**What you are asked to do**
From the entries below, output the line with "[ML-DFT-r2SCAN] NiW2 (Pa-3), (110)" and each following line up to and including the line with "[ML-DFT-r2SCAN] orthorhombic W₄Ir", exactly as written.

**Input for this task**
# Approximate values from a learned model for materials that may not exist (not first-principles results)

[ML-DFT-r2SCAN] tetragonal Pt₄Se (P4̄2₁c), (210) facet: work function Φ = 5.22 eV
[ML-DFT-r2SCAN] hexagonal Y₂W₄Al₃C₃ (P6̄m2), (0001) facet: work function Φ = 3.40 eV
[ML-DFT-r2SCAN] tetragonal RaPd₂P₄ (I4/mmm), (110) facet: work function Φ = 2.96 eV
[ML-DFT-r2SCAN] cubic Zr₂TcOs (Fm3̄m), (100) facet: work function Φ = 3.48 eV
[ML-DFT-r2SCAN] NiW2 (Pa-3), (110) surface: work function Φ = 4.54 eV
[ML-DFT-r2SCAN] Co2ZrGa (I4/mmm), (114) surface: work function Φ = 3.86 eV
[ML-DFT-r2SCAN] orthorhombic W₄Ir (Fmmm), (115) facet: work function Φ = 4.96 eV
[ML-DFT-r2SCAN] tetragonal ZrNi₉Al₂ (P4/mmm), (100) facet: work function Φ = 4.47 eV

Estimates, from a fitted model

For each compound: ML-estimated incompressibility [GPa]; ML-estimated atomic volume [Å³]
CaW0.6Se0.4O4 88 12.81
AgInBi4O8 68 15.84
Tb2Zr2O7 170 13.25
V8Zn3CrO16 177 10.49
V2CS 198 11.52
RbNbO(AsO4)Br 30.6 18.66
HgO0.6S0.4 38.1 19.25
Zr2SiC 164 15.71
Na0.7K0.3SmTe2 28.5 33.8
Ti2InGe 113 17.66
ZrRh2 205 16.00
Mg2VInO6 132 11.21
BaTe0.8S0.2 35.2 40.2
K3Sr2MnF9 51 16.95
KOs2As2 55 20.8
Cr1.21S1.9Se0.1 79 16.98
YbMn2S2 59 18.18
Bi2Se2O 62 23.9
GaAsS4 22.2 23.6
Sn2P 53 24.1
Na3Zr4V2Pd3O16 131 11.75
BaFe2As0.65P1.35 76 18.83
Hf5Si4 154 17.46
CuSnO3 (R3c, #161) 164 11.05
Ti5Se6 76 19.13
CdSn 45.8 24.7
MgZn2Ru2CO9 144 10.72
MnAl2Si2O8 107 13.01
BaFe2I2O8 58 15.49
ZnC2P0.5N1.5 36.8 17.67
LiCa4Au6F27 23.5 14.82
P2Te2Se 33.1 25.8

LiFeTi2O6 (space group C2/m) | ML-r2SCAN (remark: without LO-TO splitting) | maximum zone-center phonon frequency (no LO-TO splitting): 745 cm-1
Y3BiO6 (space group #2) | ML-r2SCAN (remark: without LO-TO splitting) | maximum zone-center phonon frequency (no LO-TO splitting): 604 cm-1
KZn(HSeO3)2Br (space group P2/c) | ML-r2SCAN (remark: without LO-TO splitting) | maximum zone-center phonon frequency (no LO-TO splitting): 3289 cm-1
BAsO3 (space group #146) | ML-r2SCAN (remark: without LO-TO splitting) | maximum zone-center phonon frequency (no LO-TO splitting): 1280 cm-1
Sr3Al2As4 (space group Pnma) | ML-HSEsol (remark: without LO-TO splitting) | maximum zone-center phonon frequency (no LO-TO splitting): 369 cm-1
Ag2ZnSnS4 (space group #82) | ML-r2SCAN (remark: without LO-TO splitting) | maximum zone-center phonon frequency (no LO-TO splitting): 341 cm-1
Mg6ZnMnO8 (space group #123) | ML-r2SCAN+U (remark: without LO-TO splitting) | maximum zone-center phonon frequency (no LO-TO splitting): 609 cm-1
Ba35MgO36 (space group P3m1) | ML-r2SCAN (remark: without LO-TO splitting) | maximum zone-center phonon frequency (no LO-TO splitting): 483 cm-1
MoGe (space group #187) | ML-r2SCAN (remark: without LO-TO splitting) | maximum zone-center phonon frequency (no LO-TO splitting): 276 cm-1
CdZn4S5 (space group #186) | ML-r2SCAN+rVV10 (remark: without LO-TO splitting) | maximum zone-center phonon frequency (no LO-TO splitting): 357 cm-1
CaVO3Cl (space group #62) | ML-r2SCAN (remark: without LO-TO splitting) | maximum zone-center phonon frequency (no LO-TO splitting): 982 cm-1
Ba3Cd2Sb2P8 (space group #2) | ML-r2SCAN+rVV10 (remark: without LO-TO splitting) | maximum zone-center phonon frequency (no LO-TO splitting): 440 cm-1
CaCu2O2 (space group #141) | ML-r2SCAN (remark: without LO-TO splitting) | maximum zone-center phonon frequency (no LO-TO splitting): 617 cm-1
Li2Pb(OH)6 (space group #14) | ML-HSE06 (remark: without LO-TO splitting) | maximum zone-center phonon frequency (no LO-TO splitting): 3675 cm-1
Ba3Y2U3Ag6O18 (space group Cmm2) | ML-r2SCAN (remark: without LO-TO splitting) | maximum zone-center phonon frequency (no LO-TO splitting): 737 cm-1
CuCoF8 (space group #15) | ML-r2SCAN (remark: without LO-TO splitting) | maximum zone-center phonon frequency (no LO-TO splitting): 743 cm-1
AcOsH5 (space group Cmcm) | ML-r2SCAN (remark: without LO-TO splitting) | maximum zone-center phonon frequency (no LO-TO splitting): 2013 cm-1
Ca3MgSe4 (space group #123) | ML-r2SCAN+rVV10 (remark: without LO-TO splitting) | maximum zone-center phonon frequency (no LO-TO splitting): 252 cm-1
Fe2HgC4F10 (space group #62) | ML-r2SCAN (remark: without LO-TO splitting) | maximum zone-center phonon frequency (no LO-TO splitting): 1632 cm-1
NaBiSe2 (space group #166) | ML-r2SCAN (remark: without LO-TO splitting) | maximum zone-center phonon frequency (no LO-TO splitting): 178 cm-1
CaCo2N2 (space group #164) | ML-r2SCAN (remark: without LO-TO splitting) | maximum zone-center phonon frequency (no LO-TO splitting): 622 cm-1
Bi4MnTe7 (space group C2/m) | ML-r2SCAN (remark: without LO-TO splitting) | maximum zone-center phonon frequency (no LO-TO splitting): 159 cm-1
CsNd2CuSe4 (space group #2) | ML-r2SCAN+rVV10 (remark: without LO-TO splitting) | maximum zone-center phonon frequency (no LO-TO splitting): 195 cm-1
AgGa5Te8 (space group #111) | ML-r2SCAN+rVV10 (remark: without LO-TO splitting) | maximum zone-center phonon frequency (no LO-TO splitting): 234 cm-1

As (R-3m, #166), single manganese impurity atom by ML-r²SCAN+rVV10 → E_sol relative to the pure solute element 0.3 eV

**Output below**
[ML-DFT-r2SCAN] NiW2 (Pa-3), (110) surface: work function Φ = 4.54 eV
[ML-DFT-r2SCAN] Co2ZrGa (I4/mmm), (114) surface: work function Φ = 3.86 eV
[ML-DFT-r2SCAN] orthorhombic W₄Ir (Fmmm), (115) facet: work function Φ = 4.96 eV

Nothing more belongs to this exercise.